= TASK DIRECTIONS =
Look below for the lines from the one with "V6IrGe (Pm-3) by" to the one with "CsCu3Zn2V2O10Cl (C2) by", and copy exactly those lines, both ends included.

....................

DFT results

According to r²SCAN, a complex of F replacing O and Cl replacing O (F_O–Cl_O) in monoclinic ZrO2 (q = +2, 3-fold coordinated O site, host O–Zr bond lengths 2.05–2.16 Å) has a Bader effective charge of an individual O atom at a distance of 4.0 Å from the defect center of -1.33 e, a Bader effective charge of an individual O atom at a distance of 4.2 Å from the defect center of -1.30 e and a Bader effective charge of an individual O atom at a distance of 5.3 Å from the defect center of -1.33 e.
According to r2SCAN on r2SCAN+rVV10 geometries, a surface O atom (bonded to 2 Al, and to B of the adsorbate; 2.0 Å below the adsorbate-free surface's top heavy atom) beside intact adsorbed BF3 on amorphous Al2O3 with a surface fluorine density of 7.2 nm⁻² (coverage 0.90 × 10¹⁴ cm⁻²) (remark: one small patch, and a learned potential made the glass; the surface is metastable, as it has a lower form; a bond of the surface opens) has a Bader charge on O in the ground state of -1.64 e and a final-state Bader charge of O, including the core-hole charge of -0.93 e.
At the r2SCAN on r2SCAN+rVV10 geometries level, an O atom (in C9H21O3Ti; bonded to C and Ti) of the adsorbed product of the step O-H* + Ti(OiPr)4 → O-Ti(OiPr)3* + iPrOH on hydroxylated monoclinic HfO2(-111), with 2.3 terminal OH and 2.3 bridging OH per nm² (coverage 0.76 per nm²) (remark: the product may have lower forms) shows a Bader charge on O in the ground state of -1.16 e, a final-state Bader charge of O, including the core-hole charge of -0.70 e and a change in adsorbate Bader electron population from the ground state to the core-hole state (overestimates electron transfer) of 0.27.
At the r²SCAN level, Mg on Si's site next to S on O's site in alpha-quartz SiO2 [P3221] (charge +2) shows a Bader effective charge of an individual O atom at a distance of 1.3 Å from the defect center of -1.38 e, a Bader effective charge of an individual O atom at a distance of 1.6 Å from the defect center of -1.37 e, a Bader effective charge of an individual O atom at a distance of 1.8 Å from the defect center of -1.56 e, a Bader effective charge of an individual Si atom at a distance of 2.7 Å from the defect center of 3.06 e, a Bader effective charge of an individual Si atom at a distance of 3.0 Å from the defect center of 3.22 e and a Bader effective charge of an individual Si atom at a distance of 3.1 Å from the defect center of 3.22 e.
According to r2SCAN on r2SCAN+rVV10 geometries, an O atom (bonded to H and C, and to Rh of the surface) of intact adsorbed EtOH on bare Rh(111) (coverage 1.01 per nm²) has a Bader charge on O in the ground state of -1.16 e, a final-state Bader charge of O, including the core-hole charge of -0.82 e and a change in adsorbate Bader electron population from the ground state to the core-hole state (overestimates electron transfer) of 0.44.
At the r2SCAN on r2SCAN+rVV10 geometries level, an O atom (in CO; bonded to C, and to Mo of the surface) of reacted CO2 (split into O (on Mo) and CO (on Mo)) on pristine Mo(110) (coverage 0.89 × 10¹⁴ cm⁻²) (remark: other products may be lower) shows a Bader charge on O in the ground state of -1.17 e, a final-state Bader charge of O, including the core-hole charge of -0.77 e and a change in adsorbate Bader electron population from the ground state to the core-hole state (overestimates electron transfer) of 0.90.
According to r2SCAN on r2SCAN+rVV10 geometries, an O atom (in CH4O2S, which has no bond to the surface; bonded to S) of reacted MeSO3H (split into CH4O2S (with no bond to the surface) and O (on Si)) on Si(100)-(2×1):H,OH with one of each on every dimer and all OH along the same edge of the row (coverage 0.85 × 10¹⁴ cm⁻²) (remark: other products may be lower) has a Bader charge on O in the ground state of -1.30 e, a final-state Bader charge of O, including the core-hole charge of -0.74 e and a change in adsorbate Bader electron population from the ground state to the core-hole state (overestimates electron transfer) of 0.12.
According to r²SCAN, W replacing In (W_In) in InGaZnO4 [#10] (Ga and Zn ordered in rows, charge +3, on the In site with 6 O at 2.15 to 2.21 Å, atom: O with 1 W at 1.87 Å, 1 Zn at 2.15 Å and 2 In at 2.30 to 2.48 Å, 1.9 Å from the defect) has a ground-state Bader charge of O of -1.18 e and a change in O Bader charge relative to the perfect crystal of 0.10 e.
According to r2SCAN on r2SCAN+rVV10 geometries, an O atom (in CO; bonded to C) of reacted Co(CO)3(NO) (split into C2CoNO3 (on Co and Si) and CO (on Co)) on bare CoSi2(111), ending in a Si-Co-Si trilayer (coverage 0.91 per nm²) (remark: other products may be lower) has a Bader charge on O in the ground state of -1.15 e, a final-state Bader charge of O, including the core-hole charge of -0.72 e and a change in adsorbate Bader electron population from the ground state to the core-hole state (overestimates electron transfer) of 0.97.
At the r2SCAN on r2SCAN+rVV10 geometries level, an O atom (in CH3O3S, which has no bond to the surface; bonded to S; accepting an H bond from O; one of 3 alike) of reacted MeSO3H (split into CH3O3S (with no bond to the surface) and H (on O)) on (111) face of TiN with a full O adlayer, one-third H-capped, occupying the positions of the missing next N layer (coverage 1.08 × 10¹⁴ cm⁻²) (remark: an idealized termination; other products may be lower) shows a Bader charge on O in the ground state of -1.35 e and a range of initial-state O 1s core-level shifts among like atoms (max − min) of 0.32 eV.
According to r²SCAN, a complex of a native O interstitial and Si replacing In (O_i–Si_In) in cubic In2O3 (q = +1, 6-fold coordinated In site, host In–O bond lengths 2.13–2.23 Å) has a Bader effective charge of an individual O atom at a distance of 3.9 Å from the defect center of -1.28 e.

{"compound": "NaCl-type SnAs", "method": "r2SCAN+rVV10, quasi-harmonic to first order", "mean linear thermal expansion coefficient at 300 K from r2SCAN [ppm/K]": 17.0, "average linear thermal expansion coefficient from 300 to 1000 K calculated with r2SCAN [ppm/K]": 17.4, "average Grüneisen parameter at 300 K (r2SCAN)": 2.17}
{"compound": "ReO3-type CaZrF6", "method": "DFT-r2SCAN", "ΔE_f [eV/atom]": -4.11}
{"compound": "tetragonal Be1 Mg1 Te2", "space_group": "I-42d, No. 122", "method": "DFT-HSE06", "remark": "without LO-TO splitting", "highest optical phonon frequency at Γ [cm⁻¹]": 461}
{"compound": "CsPbBr3", "space_group": "Cmcm", "method": "r2SCAN+rVV10", "volumetric mass density [g/cm^3]": 5.17, "formation energy ΔE_cp relative to the most competing phases [meV per atom]": 10, "E_coh [eV/atom]": 3.15, "expt.": "CsPbBr3 (orthorhombic, Pnma): density 4.87 g/cm³ (300 K)"}
{"compound": "orthorhombic K2 O3 Pb1", "space_group": "Cmc21, No. 36", "method": "DD-RSH-CAM with spin-orbit coupling", "computed E_gap [eV]": 4.33}
{"compound": "cubic H2 Ta1", "space_group": "Fm-3m, No. 225", "method": "isotropic Eliashberg theory in PBEsol", "isotropic Migdal–Eliashberg critical temperature [K]": 4.6}
{"compound": "Heusler Fe2VAl", "method": "DFT-r2SCAN", "volumetric mass density [g/cm^3]": 6.96, "formation energy ΔE_cp relative to the most competing phases [meV per atom]": -49, "E_coh [eV/atom]": 4.66}
{"compound": "ZnSnF6", "space_group": "Fm-3m", "method": "DFT-PBEsol", "ΔE_f [eV/atom]": -2.40}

V6IrGe (Pm-3) by r2SCAN => ⟨q_Bader⟩(V) 0.64 e, ⟨q_Bader⟩(Ir) -2.45 e, ⟨q_Bader⟩(Ge) -1.39 e
CsCu3Zn2V2O10Cl (C2) by r2SCAN => electron density-of-states effective mass 3.2 m_e, 300 K effective density of conduction-band states NC 1.4e+20 cm⁻³, separation between the lowest conduction band and the next one of the same spin 0.07 eV, hole effective mass 3.1 m_e, density-of-states mass md* for holes 2.7 m_e, effective valence band density of states (300 K) 1.1e+20 cm⁻³
YHfIrO6 (P-31c) by HSE06 => largest unsigned sphere-projected magnetic moment among iridium sites 0.91 μB, largest unsigned sphere-projected magnetic moment among oxygen sites 0.17 μB
Ba6Ca6Mg(CO3)13 (R3) by HSE06 => computed electronic band gap 6.7 eV
Sc3Rh3Ga8 (Immm) by r2SCAN => absorptive part of the interband relative permittivity at 3 eV 17, absorptive part of the interband relative permittivity at 5 eV 10
SrNi4P3 (P4/mmm) by r2SCAN => nickel 3d occupation number per atom 8.9, DOS-weighted average of E − EF over occupied Ni 3d states -2.54 eV, phosphorus 3p occupation number per atom 4.0, DOS-weighted average of E − EF over occupied P 3p states -4.51 eV
NiGeTeO6 (P-31c) by r2SCAN+U shifted to the HSE06 gap => n⊥c (λ = 589 nm) 2.00, n (E ∥ c, λ = 589 nm) 1.93
Mg2HfO4 (Fd-3m) by r2SCAN => ⟨V_Bader⟩(Mg) 4.6 Å3, ⟨V_Bader⟩(Hf) 12.1 Å3, ⟨V_Bader⟩(O) 14.6 Å3
Ag3Zn3Ga2 (C2/m) by r2SCAN => gallium 4p occupation number per atom 2.4, DOS-weighted average of E − EF over occupied Ga 4p states -4.01 eV
RbPdPS4 (I4/mcm) by r2SCAN+rVV10 => E_form -0.7 eV per atom
C10H8AuCl2N3O3 (C2/c) by r2SCAN+rVV10 => computed smallest direct gap 1.29 eV, computed fundamental gap including spin–orbit effects 1.34 eV
GdAg6O8Cl (Fm-3m) by r2SCAN => chlorine 3p occupation number per atom 5.7, DOS-weighted average of E − EF over occupied Cl 3p states -1.74 eV, oxygen 2p occupation number per atom 4.9, DOS-weighted average of E − EF over occupied O 2p states -3.91 eV
Rb2CaHgBr6 (P21/c) by r2SCAN+rVV10 => Hg–Br nearest-neighbor distance 2.79 Å, Ca–Br nearest-neighbor distance 2.86 Å, Rb–Br nearest-neighbor distance 3.41 Å
TaWMo (P3m1) by r2SCAN => ⟨q_Bader⟩(Ta) 0.56 e, ⟨q_Bader⟩(W) -0.44 e, ⟨q_Bader⟩(Mo) -0.12 e
Y3GeO2 (Immm) by r2SCAN => Vzz at the Ge nucleus 5.75 ×10²¹ V/m², Ge-site field-gradient asymmetry parameter 0.77, absolute value of eQV_zz/h at the germanium nucleus 27.3 MHz, highest-frequency Ge NQR line 4.32 MHz, Vzz at the O nucleus 1.67 ×10²¹ V/m², O-site field-gradient asymmetry parameter 0.53
HfZrTiNi2Pd2As4 (Pm) by r2SCAN => nickel 3d occupation number per atom 8.9, DOS-weighted average of E − EF over occupied Ni 3d states -2.24 eV, palladium 4d occupation number per atom 9.2, DOS-weighted average of E − EF over occupied Pd 4d states -3.70 eV, arsenic 4s occupation number per atom 1.6, DOS-weighted average of E − EF over occupied As 4s states -12.17 eV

....................

= FINISHED EXERCISE =
V6IrGe (Pm-3) by r2SCAN => ⟨q_Bader⟩(V) 0.64 e, ⟨q_Bader⟩(Ir) -2.45 e, ⟨q_Bader⟩(Ge) -1.39 e
CsCu3Zn2V2O10Cl (C2) by r2SCAN => electron density-of-states effective mass 3.2 m_e, 300 K effective density of conduction-band states NC 1.4e+20 cm⁻³, separation between the lowest conduction band and the next one of the same spin 0.07 eV, hole effective mass 3.1 m_e, density-of-states mass md* for holes 2.7 m_e, effective valence band density of states (300 K) 1.1e+20 cm⁻³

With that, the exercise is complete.